§ What needs to be done: Of all the lines in the entries below, give again exactly those starting at the line containing "cubic ScPt(110)/cubic PbPo(111)" and ending at the line containing "cubic CoSi2(111)/rhombohedral MgTiO3(0001)", both ends included, and no others.

§ Supplied material:
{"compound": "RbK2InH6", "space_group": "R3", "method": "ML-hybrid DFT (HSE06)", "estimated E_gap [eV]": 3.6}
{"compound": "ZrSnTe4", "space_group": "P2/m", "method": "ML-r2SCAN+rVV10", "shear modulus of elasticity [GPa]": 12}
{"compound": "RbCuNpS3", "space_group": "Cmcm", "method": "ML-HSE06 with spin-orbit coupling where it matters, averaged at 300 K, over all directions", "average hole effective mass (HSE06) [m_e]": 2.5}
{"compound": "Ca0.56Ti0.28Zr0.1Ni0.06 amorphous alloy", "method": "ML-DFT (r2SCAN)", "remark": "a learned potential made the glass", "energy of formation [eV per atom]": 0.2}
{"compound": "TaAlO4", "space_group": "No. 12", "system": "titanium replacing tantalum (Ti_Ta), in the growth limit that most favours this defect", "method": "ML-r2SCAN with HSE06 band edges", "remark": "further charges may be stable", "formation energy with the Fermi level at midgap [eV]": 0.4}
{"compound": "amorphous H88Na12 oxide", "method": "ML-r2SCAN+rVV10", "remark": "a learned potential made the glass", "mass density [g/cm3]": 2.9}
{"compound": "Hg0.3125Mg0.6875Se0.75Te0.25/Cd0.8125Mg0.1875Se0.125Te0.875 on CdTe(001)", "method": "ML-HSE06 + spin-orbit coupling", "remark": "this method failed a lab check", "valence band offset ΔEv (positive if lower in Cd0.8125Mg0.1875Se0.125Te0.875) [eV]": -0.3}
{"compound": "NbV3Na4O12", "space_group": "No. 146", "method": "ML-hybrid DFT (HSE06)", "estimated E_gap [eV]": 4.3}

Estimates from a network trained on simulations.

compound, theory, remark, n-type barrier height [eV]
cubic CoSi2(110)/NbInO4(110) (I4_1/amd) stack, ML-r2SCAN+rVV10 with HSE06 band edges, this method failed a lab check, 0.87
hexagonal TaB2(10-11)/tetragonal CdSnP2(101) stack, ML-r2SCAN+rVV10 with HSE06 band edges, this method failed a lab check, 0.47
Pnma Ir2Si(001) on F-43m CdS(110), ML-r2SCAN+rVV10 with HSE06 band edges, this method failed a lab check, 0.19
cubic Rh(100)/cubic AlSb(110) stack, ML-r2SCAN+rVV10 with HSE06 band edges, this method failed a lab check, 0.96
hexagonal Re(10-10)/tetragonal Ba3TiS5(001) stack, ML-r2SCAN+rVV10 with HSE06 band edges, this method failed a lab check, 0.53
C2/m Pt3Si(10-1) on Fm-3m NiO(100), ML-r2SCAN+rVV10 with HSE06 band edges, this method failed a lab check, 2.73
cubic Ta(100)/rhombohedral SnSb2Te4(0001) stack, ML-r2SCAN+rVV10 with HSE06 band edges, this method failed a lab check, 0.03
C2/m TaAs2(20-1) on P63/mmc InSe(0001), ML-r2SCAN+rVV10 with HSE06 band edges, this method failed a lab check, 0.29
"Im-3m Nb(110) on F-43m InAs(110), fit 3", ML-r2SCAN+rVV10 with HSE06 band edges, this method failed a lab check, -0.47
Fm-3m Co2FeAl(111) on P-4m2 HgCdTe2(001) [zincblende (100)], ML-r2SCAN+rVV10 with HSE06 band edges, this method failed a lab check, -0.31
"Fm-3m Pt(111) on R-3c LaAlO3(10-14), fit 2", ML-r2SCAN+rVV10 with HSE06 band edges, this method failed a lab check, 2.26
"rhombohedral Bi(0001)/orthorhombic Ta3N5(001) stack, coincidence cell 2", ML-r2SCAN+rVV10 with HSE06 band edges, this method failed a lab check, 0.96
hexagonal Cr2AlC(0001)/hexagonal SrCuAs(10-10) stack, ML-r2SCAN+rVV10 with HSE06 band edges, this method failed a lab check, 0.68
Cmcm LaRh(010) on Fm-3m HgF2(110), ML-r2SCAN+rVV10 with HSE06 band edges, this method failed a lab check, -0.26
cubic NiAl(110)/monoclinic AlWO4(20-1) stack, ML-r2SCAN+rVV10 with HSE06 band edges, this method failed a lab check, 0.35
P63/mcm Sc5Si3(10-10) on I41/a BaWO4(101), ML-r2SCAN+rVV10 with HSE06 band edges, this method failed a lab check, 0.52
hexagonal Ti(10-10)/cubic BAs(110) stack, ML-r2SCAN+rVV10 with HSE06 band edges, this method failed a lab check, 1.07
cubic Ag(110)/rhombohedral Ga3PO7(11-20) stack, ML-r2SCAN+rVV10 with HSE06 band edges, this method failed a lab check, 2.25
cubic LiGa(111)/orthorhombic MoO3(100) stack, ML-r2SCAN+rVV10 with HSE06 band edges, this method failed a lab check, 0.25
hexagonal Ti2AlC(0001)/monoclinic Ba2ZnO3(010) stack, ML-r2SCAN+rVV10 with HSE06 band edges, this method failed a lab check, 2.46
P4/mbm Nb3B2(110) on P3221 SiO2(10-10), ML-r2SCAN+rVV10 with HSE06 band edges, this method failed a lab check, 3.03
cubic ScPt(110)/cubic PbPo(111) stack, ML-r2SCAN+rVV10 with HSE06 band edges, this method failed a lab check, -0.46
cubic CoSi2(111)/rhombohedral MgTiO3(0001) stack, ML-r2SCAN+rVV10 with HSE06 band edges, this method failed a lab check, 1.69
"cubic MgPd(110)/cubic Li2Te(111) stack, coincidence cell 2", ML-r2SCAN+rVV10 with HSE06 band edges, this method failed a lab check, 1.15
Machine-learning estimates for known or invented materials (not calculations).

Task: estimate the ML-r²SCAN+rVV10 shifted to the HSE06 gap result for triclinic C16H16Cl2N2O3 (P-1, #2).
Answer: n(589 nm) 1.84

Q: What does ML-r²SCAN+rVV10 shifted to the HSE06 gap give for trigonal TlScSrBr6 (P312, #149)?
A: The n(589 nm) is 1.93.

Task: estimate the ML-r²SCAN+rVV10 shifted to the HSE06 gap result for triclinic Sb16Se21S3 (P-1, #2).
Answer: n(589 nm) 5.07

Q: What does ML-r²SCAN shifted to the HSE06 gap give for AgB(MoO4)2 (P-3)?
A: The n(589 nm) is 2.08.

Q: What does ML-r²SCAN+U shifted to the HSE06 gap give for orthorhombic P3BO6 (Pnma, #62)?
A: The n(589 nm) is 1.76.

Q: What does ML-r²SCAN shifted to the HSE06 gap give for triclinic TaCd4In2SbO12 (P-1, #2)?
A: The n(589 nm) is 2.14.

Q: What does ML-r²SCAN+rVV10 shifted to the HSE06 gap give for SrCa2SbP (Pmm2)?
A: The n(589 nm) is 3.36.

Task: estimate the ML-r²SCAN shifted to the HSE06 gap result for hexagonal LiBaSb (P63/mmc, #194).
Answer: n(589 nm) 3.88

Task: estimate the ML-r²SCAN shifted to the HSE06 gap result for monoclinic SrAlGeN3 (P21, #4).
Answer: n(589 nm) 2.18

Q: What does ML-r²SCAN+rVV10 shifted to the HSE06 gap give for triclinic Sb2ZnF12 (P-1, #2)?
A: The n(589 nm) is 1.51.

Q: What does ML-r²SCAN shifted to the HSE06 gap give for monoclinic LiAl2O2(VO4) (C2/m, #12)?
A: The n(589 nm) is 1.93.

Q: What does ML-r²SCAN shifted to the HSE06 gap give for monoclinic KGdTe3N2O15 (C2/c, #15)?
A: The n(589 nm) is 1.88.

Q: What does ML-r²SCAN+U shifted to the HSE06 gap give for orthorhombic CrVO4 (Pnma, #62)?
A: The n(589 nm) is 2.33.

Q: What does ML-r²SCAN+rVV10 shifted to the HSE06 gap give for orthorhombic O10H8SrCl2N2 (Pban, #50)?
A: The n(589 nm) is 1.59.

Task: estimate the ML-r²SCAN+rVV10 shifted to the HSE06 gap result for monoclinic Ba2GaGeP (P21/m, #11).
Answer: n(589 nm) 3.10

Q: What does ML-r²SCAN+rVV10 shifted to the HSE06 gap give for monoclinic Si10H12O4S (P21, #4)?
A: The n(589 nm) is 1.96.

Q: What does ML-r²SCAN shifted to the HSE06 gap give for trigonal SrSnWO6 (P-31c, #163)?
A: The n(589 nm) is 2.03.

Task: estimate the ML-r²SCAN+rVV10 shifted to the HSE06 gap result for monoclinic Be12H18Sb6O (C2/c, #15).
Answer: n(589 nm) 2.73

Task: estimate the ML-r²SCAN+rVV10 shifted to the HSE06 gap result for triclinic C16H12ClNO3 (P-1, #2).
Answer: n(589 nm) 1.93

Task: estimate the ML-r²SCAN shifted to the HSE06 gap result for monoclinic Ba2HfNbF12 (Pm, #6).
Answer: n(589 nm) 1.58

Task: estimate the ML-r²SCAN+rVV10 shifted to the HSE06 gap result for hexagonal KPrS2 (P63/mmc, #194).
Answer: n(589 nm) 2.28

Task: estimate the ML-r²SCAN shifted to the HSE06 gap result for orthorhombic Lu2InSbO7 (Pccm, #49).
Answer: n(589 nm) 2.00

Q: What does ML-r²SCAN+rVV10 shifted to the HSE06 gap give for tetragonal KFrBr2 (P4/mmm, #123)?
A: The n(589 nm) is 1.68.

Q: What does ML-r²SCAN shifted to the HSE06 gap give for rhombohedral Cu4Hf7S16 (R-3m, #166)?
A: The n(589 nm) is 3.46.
--
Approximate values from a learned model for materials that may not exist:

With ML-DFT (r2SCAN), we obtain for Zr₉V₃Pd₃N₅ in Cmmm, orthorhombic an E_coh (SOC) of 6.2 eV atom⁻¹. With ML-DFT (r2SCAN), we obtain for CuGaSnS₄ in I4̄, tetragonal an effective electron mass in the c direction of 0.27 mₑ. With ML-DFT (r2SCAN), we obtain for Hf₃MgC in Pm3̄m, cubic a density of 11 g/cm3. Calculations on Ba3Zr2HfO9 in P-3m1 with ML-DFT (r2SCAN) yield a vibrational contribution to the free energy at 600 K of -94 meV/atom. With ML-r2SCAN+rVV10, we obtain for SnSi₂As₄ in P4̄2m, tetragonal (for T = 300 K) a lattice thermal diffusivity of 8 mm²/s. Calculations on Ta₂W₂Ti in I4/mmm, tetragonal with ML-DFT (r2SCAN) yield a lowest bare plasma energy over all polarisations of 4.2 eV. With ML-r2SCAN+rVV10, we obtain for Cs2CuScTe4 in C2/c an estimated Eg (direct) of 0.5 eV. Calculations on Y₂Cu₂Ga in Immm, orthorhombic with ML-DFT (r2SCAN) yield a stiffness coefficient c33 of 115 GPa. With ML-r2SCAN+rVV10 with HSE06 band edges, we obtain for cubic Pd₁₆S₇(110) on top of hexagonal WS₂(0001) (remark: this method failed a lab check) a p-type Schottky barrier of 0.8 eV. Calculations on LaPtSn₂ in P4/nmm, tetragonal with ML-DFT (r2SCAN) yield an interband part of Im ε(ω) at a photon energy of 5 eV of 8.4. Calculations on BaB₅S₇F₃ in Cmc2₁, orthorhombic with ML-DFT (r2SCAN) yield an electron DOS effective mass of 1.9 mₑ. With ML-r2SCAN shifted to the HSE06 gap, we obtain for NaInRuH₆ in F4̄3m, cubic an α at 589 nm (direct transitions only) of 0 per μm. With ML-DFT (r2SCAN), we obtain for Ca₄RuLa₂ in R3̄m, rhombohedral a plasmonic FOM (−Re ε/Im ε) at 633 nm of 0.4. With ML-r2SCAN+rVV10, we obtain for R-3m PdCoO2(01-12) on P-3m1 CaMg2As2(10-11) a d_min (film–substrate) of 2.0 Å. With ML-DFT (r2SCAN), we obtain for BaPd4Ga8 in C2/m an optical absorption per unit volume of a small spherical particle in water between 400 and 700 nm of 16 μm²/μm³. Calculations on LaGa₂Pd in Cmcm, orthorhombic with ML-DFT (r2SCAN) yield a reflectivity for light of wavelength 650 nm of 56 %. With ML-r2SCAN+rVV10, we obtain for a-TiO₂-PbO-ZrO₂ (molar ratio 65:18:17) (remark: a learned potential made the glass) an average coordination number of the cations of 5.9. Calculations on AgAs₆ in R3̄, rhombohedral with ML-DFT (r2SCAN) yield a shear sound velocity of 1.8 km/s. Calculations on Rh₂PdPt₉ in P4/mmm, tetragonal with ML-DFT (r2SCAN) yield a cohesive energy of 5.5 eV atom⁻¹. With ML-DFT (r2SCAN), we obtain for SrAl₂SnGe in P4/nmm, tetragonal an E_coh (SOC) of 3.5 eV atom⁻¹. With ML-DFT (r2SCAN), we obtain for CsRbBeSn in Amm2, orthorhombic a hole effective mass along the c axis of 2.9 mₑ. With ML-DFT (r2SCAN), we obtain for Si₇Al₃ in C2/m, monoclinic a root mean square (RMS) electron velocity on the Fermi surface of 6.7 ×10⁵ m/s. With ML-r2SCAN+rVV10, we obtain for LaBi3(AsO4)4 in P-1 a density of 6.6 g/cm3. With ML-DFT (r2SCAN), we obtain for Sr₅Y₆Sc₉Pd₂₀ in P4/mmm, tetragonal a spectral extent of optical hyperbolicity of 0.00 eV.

§ Your response:
cubic ScPt(110)/cubic PbPo(111) stack, ML-r2SCAN+rVV10 with HSE06 band edges, this method failed a lab check, -0.46
cubic CoSi2(111)/rhombohedral MgTiO3(0001) stack, ML-r2SCAN+rVV10 with HSE06 band edges, this method failed a lab check, 1.69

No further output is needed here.